• [What to produce]
Whenever the string "atom" turns up in a line below, that line should be copied.

• [Data for analysis]
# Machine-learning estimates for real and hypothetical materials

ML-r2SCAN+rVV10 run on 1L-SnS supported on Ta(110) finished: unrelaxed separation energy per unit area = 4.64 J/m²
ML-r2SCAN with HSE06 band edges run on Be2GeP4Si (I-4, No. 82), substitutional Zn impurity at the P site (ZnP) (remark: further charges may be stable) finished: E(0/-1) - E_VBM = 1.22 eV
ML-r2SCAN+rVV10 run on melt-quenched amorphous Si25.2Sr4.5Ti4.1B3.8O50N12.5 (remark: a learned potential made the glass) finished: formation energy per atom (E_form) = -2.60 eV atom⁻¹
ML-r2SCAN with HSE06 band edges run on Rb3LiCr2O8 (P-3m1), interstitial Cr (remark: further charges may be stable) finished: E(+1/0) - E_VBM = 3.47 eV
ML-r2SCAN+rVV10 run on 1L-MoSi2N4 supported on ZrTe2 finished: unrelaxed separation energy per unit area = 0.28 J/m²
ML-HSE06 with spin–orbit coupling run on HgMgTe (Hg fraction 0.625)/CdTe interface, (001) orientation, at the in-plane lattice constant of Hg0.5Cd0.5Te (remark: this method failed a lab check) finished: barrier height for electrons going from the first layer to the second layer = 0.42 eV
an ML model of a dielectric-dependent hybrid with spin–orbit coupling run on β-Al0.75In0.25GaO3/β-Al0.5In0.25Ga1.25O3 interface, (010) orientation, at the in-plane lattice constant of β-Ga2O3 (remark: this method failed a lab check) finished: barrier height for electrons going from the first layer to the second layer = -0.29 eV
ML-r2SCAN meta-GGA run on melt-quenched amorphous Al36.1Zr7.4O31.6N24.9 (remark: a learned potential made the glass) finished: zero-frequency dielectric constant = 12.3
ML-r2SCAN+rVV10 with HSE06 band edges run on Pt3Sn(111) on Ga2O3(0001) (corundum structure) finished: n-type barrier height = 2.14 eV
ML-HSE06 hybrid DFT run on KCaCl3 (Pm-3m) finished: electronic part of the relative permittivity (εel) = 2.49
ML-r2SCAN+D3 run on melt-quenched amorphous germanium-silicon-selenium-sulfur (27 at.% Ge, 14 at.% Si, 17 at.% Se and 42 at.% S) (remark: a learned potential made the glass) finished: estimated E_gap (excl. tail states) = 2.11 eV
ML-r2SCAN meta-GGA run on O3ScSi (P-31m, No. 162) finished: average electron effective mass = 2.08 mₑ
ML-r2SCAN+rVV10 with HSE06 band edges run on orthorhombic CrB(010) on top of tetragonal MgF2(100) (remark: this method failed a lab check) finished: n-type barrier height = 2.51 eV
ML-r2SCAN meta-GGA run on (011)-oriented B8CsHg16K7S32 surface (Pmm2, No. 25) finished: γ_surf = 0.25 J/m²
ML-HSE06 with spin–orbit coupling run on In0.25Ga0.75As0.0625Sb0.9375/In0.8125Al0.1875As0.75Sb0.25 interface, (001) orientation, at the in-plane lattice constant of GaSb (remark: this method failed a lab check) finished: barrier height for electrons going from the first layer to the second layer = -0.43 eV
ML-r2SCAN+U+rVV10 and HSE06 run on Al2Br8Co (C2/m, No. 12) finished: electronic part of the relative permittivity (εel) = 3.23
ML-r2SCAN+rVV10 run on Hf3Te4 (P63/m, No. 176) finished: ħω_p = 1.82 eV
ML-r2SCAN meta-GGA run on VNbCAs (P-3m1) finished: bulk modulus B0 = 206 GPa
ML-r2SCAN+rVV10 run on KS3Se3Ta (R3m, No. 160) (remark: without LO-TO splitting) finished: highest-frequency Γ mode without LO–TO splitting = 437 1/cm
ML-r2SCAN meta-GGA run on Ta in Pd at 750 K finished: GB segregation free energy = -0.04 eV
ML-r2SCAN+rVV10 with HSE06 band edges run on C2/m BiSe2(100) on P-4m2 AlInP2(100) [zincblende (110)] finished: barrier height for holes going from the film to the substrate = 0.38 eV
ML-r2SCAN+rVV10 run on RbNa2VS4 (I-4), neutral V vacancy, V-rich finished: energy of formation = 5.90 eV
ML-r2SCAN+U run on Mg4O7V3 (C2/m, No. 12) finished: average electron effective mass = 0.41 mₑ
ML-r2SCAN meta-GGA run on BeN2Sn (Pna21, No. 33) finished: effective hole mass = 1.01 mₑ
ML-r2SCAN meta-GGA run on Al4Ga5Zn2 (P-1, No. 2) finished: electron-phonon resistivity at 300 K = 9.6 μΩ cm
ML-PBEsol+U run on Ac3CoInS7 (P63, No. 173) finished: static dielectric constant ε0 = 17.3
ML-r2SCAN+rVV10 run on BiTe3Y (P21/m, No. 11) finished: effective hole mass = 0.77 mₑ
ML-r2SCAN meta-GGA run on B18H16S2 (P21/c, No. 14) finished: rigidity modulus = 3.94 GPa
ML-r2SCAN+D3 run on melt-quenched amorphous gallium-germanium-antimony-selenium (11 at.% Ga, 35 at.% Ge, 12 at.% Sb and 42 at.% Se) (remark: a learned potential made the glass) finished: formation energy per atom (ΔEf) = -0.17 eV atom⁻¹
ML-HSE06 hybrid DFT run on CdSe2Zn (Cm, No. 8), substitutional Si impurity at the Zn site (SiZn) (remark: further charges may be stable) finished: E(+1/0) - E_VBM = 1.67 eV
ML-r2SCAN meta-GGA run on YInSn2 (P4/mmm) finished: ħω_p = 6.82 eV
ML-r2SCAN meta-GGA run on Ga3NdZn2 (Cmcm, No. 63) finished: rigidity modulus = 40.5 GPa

• [Task result]
ML-r2SCAN+rVV10 run on melt-quenched amorphous Si25.2Sr4.5Ti4.1B3.8O50N12.5 (remark: a learned potential made the glass) finished: formation energy per atom (E_form) = -2.60 eV atom⁻¹
ML-r2SCAN+D3 run on melt-quenched amorphous gallium-germanium-antimony-selenium (11 at.% Ga, 35 at.% Ge, 12 at.% Sb and 42 at.% Se) (remark: a learned potential made the glass) finished: formation energy per atom (ΔEf) = -0.17 eV atom⁻¹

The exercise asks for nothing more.